_Exercise_
Starting with the line that contains "As -9.322 -7.586 -8.4" and ending with the final line of the data below, print those lines exactly and nothing else.

[[ The data, beginning ]]

As -7.327 -10.802 -8.443
As -9.287 -7.684 -8.4
As -13.024 -7.526 -8.43
As -9.298 -1.113 -8.367
As -5.505 -1.018 -8.381
As -7.498 -4.318 -8.285
As -3.497 -4.281 -8.27
As -3.553 2.083 -8.289
As -7.43 2.163 -8.296
As -11.136 -4.441 -8.143
As -5.449 -6.993 -7.839
Cs -14.862 -6.442 -5.406
Cs -11.127 -8.768 -5.304
Cs -7.722 -6.16 -5.269
Cs -11.228 -2.38 -5.321
Cs -3.79 -2.385 -5.279
Cs -7.52 0.078 -5.293
As -7.551 -10.915 -2.529
As -11.341 -4.42 -2.299
As -1.891 -1.058 -2.27
As -7.453 2.117 -2.295
As -3.806 2.103 -2.344
As -13.095 -7.635 -2.204
As -5.625 -7.614 -2.218
As -7.488 -4.36 -2.165
As -3.828 -4.422 -2.236
As -5.64 -1.141 -2.163
As -9.346 -7.507 -2.126
As -9.414 -1.032 -2.118
Si -5.775 -9.869 -1.38
Si -7.497 -12.952 -1.308
Al -9.349 -9.811 -1.256
Si -7.5 0.028 -1.167
Si -3.746 0.026 -1.226
Al -9.387 3.187 -1.237
Si -5.609 3.154 -1.223
Si -11.25 -6.471 -1.137
Si -7.435 -6.508 -1.066
Si -3.802 -6.502 -1.091
Al -9.462 -3.308 -1.128
Si -5.626 -3.319 -1.145

As in place of one Al atom (Al5As25Cs6Si18, charge -4), loosely relaxed in r2SCAN:
54
Lattice="-7.5117 6.4887 0.0058 0.1004 0 -10.5755 -7.5117 -12.9775 0.0058" pbc="T T T"
As -6.191 -9.371 -9.912
Si -7.282 -6.573 -9.542
Si -10.899 0.183 -9.548
Al -5.479 -3.287 -9.388
Si -7.503 0.051 -9.39
Si -11.13 -6.385 -9.265
Si -9.348 -3.378 -9.326
Si -1.885 -3.335 -9.31
Si -3.663 0.031 -9.29
Al -5.602 3.217 -9.307
Si -7.436 -12.858 -9.155
Si -9.248 -9.902 -9.212
As -5.33 -7.469 -8.601
As -9.231 -7.627 -8.468
As -7.415 -4.397 -8.467
As -9.282 -1.173 -8.378
As -5.571 -1.031 -8.381
As -13.016 -7.51 -8.303
As -1.795 -1.147 -8.32
As -7.533 2.149 -8.266
As -3.65 -4.366 -8.152
As -3.713 2.125 -8.24
As -11.058 -4.412 -8.114
As -7.742 -10.998 -7.79
Cs -7.742 -6.146 -5.436
Cs -11.373 -2.342 -5.409
Cs -11.007 -8.858 -5.285
Cs -3.767 -2.107 -5.253
Cs -7.533 0.128 -5.29
Cs -7.39 6.306 -5.157
As -5.761 -7.514 -2.684
As -7.484 -10.866 -2.35
As -3.785 -4.318 -2.424
As -11.307 -4.353 -2.349
As -7.478 -4.267 -2.306
As -9.391 -1.018 -2.26
As -7.457 2.194 -2.282
As -9.445 -7.504 -2.153
As -3.758 2.159 -2.186
As -5.624 -1.039 -2.147
As -13.157 -7.551 -2.026
As -1.834 -1.007 -2.033
Si -5.662 -9.571 -1.549
Si -7.456 -6.47 -1.348
Si -3.775 -6.425 -1.32
Si -5.577 -3.276 -1.269
Al -9.43 -3.256 -1.2
Si -7.626 0.102 -1.17
Al -9.432 3.125 -1.154
Si -5.628 3.195 -1.153
Al -9.281 -9.76 -1.084
Si -11.272 -6.384 -1.096
Si -3.748 0.049 -1.117
Si -7.494 -12.854 -1.018

As in place of one Al atom (Al5As25Cs6Si18, charge -6), loosely relaxed in r2SCAN:
54
Lattice="-7.5117 6.4887 0.0058 0.1004 0 -10.5755 -7.5117 -12.9775 0.0058" pbc="T T T"
As -5.16 -8.817 -10.434
Si -9.155 -9.86 -9.49
Si -7.363 -12.848 -9.408
Si -11.149 -6.443 -9.394
Si -7.255 -6.429 -9.307
Si -9.515 -3.363 -9.318
Al -5.498 -3.281 -9.251
Si -7.491 0.021 -9.288
Si -3.632 0.034 -9.312
Al -5.49 3.162 -9.329
Si -9.296 3.241 -9.242
Si -3.789 -6.362 -9.031
As -7.11 -10.679 -8.697
As -9.256 -7.66 -8.544
As -13.034 -7.552 -8.413
As -7.535 -4.236 -8.335
As -9.361 -1.144 -8.317
As -1.722 -1.051 -8.33
As -5.546 -0.979 -8.3
As -3.497 2.146 -8.288
As -7.445 2.15 -8.217
As -11.099 -4.565 -8.048
As -3.546 -4.231 -8.031
As -5.616 -7.115 -7.753
Cs -14.389 -5.797 -5.542
Cs -11.197 -2.272 -5.364
Cs -11.03 -8.753 -5.252
Cs -8.191 -5.849 -5.299
Cs -3.877 -2.316 -5.067
Cs -7.705 0.045 -5.143
As -6.135 -7.782 -3.192
As -11.278 -4.557 -2.586
As -7.571 -10.977 -2.38
As -3.853 2.032 -2.298
As -13.235 -7.678 -2.156
As -9.411 -7.497 -2.227
As -3.849 -4.487 -2.153
As -1.975 -1.109 -2.168
As -7.563 2.084 -2.159
As -7.428 -4.431 -2.094
Si -5.628 -9.674 -1.955
As -5.735 -1.132 -2.049
As -9.657 -1.023 -1.978
Al -9.422 -9.726 -1.335
Si -11.287 -6.554 -1.264
Al -9.502 -3.385 -1.218
Si -0.073 -0.032 -1.206
Si -5.657 3.105 -1.197
Si -5.62 -3.325 -1.124
Al -2.002 -3.339 -1.116
Si -7.682 -0.045 -1.102
Si -3.814 -0.024 -1.143
Si -6.591 -6.644 -1.035
Si -4.245 -6.575 -0.763

As in place of one Al atom (Al5As25Cs6Si18, charge +1, atomic moments summing to 0.5 μB), loosely relaxed in r2SCAN:
54
Lattice="-7.5117 6.4887 0.0058 0.1004 0 -10.5755 -7.5117 -12.9775 0.0058" pbc="T T T"
Si -9.314 -9.764 -9.395
Si -14.924 -6.486 -9.405
Si -11.175 -6.478 -9.413
Si -7.442 -6.403 -9.372
Si -3.631 -6.408 -9.367
As -13.049 -3.254 -9.424
Si -9.313 -3.25 -9.402
Si -3.638 0.031 -9.376
Si -7.409 0.052 -9.359
Al -5.535 -3.282 -9.315
Si -9.289 3.187 -9.35
Al -5.499 3.193 -9.326
As -9.298 -7.585 -8.384
As -13.04 -7.497 -8.364
As -9.298 -1.091 -8.376
As -1.772 -1.111 -8.392
As -5.525 -1.006 -8.357
As -7.466 -10.844 -8.34
As -5.536 -7.34 -8.288
As -11.129 -4.374 -8.316
As -7.526 -4.315 -8.266
As -7.453 2.153 -8.27
As -3.595 -4.356 -8.232
As -3.551 2.1 -8.243
Cs -7.475 -12.835 -5.279
Cs -11.254 -8.809 -5.275
Cs -7.461 -6.344 -5.258
Cs -3.707 -2.295 -5.272
Cs -11.177 -2.24 -5.277
Cs -7.416 0.166 -5.266
As -7.495 -10.866 -2.272
As -11.303 -4.392 -2.314
As -7.44 -4.351 -2.279
As -3.827 -4.39 -2.3
As -7.457 2.144 -2.259
As -3.827 2.091 -2.32
As -13.147 -7.631 -2.192
As -9.388 -7.508 -2.208
As -5.63 -1.129 -2.162
As -9.38 -0.997 -2.194
As -1.89 -1.04 -2.206
As -5.63 -7.625 -2.115
Si -13.141 -3.374 -1.287
Al -9.381 -3.272 -1.251
Al -9.433 -9.776 -1.246
Si -11.283 -6.479 -1.219
Si -3.746 -6.453 -1.176
Si -7.515 -6.444 -1.18
Si -5.617 -3.315 -1.177
Si -7.488 0.043 -1.174
Si -3.759 0.02 -1.191
Si 0.006 -0.003 -1.214
Al -9.408 3.184 -1.209
Si -5.613 3.167 -1.19

As in place of one Al atom (Al5As25Cs6Si18, charge -1, atomic moments summing to 0.3 μB), relaxed in r2SCAN:
54
Lattice="-7.5117 6.4887 0.0058 0.1004 0 -10.5755 -7.5117 -12.9775 0.0058" pbc="T T T"
Si -7.398 -12.922 -9.462
As -5.651 -9.592 -9.531
Si -9.272 -9.79 -9.397
Si -11.166 -6.436 -9.428
Si -9.376 -3.236 -9.396
Si -7.412 0.049 -9.351
Si -3.606 0.038 -9.396
Si -9.255 3.23 -9.37
Al -5.477 3.2 -9.354
Si -7.378 -6.437 -9.269
Si -3.69 -6.378 -9.267
Al -5.546 -3.282 -9.269
As -9.322 -7.586 -8.4
As -13.026 -7.492 -8.422
As -11.236 -4.32 -8.368
As -9.309 -1.075 -8.373
As -1.735 -1.081 -8.426
As -5.514 -0.989 -8.358
As -7.425 -10.848 -8.349
As -7.578 -4.283 -8.273
As -3.551 2.105 -8.268
As -7.431 2.169 -8.291
As -3.544 -4.286 -8.234
As -5.513 -7.105 -7.984
Cs -11.148 -8.796 -5.28
Cs -14.924 -6.438 -5.345
Cs -3.763 -2.332 -5.252
Cs -11.254 -2.235 -5.299
Cs -7.469 0.129 -5.284
Cs -7.616 -6.192 -5.226
As -7.499 -10.89 -2.411
As -11.263 -4.447 -2.418
As -7.45 2.114 -2.272
As -3.81 2.072 -2.34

[[ The data, end ]]

_Output for this exercise_
As -9.322 -7.586 -8.4
As -13.026 -7.492 -8.422
As -11.236 -4.32 -8.368
As -9.309 -1.075 -8.373
As -1.735 -1.081 -8.426
As -5.514 -0.989 -8.358
As -7.425 -10.848 -8.349
As -7.578 -4.283 -8.273
As -3.551 2.105 -8.268
As -7.431 2.169 -8.291
As -3.544 -4.286 -8.234
As -5.513 -7.105 -7.984
Cs -11.148 -8.796 -5.28
Cs -14.924 -6.438 -5.345
Cs -3.763 -2.332 -5.252
Cs -11.254 -2.235 -5.299
Cs -7.469 0.129 -5.284
Cs -7.616 -6.192 -5.226
As -7.499 -10.89 -2.411
As -11.263 -4.447 -2.418
As -7.45 2.114 -2.272
As -3.81 2.072 -2.34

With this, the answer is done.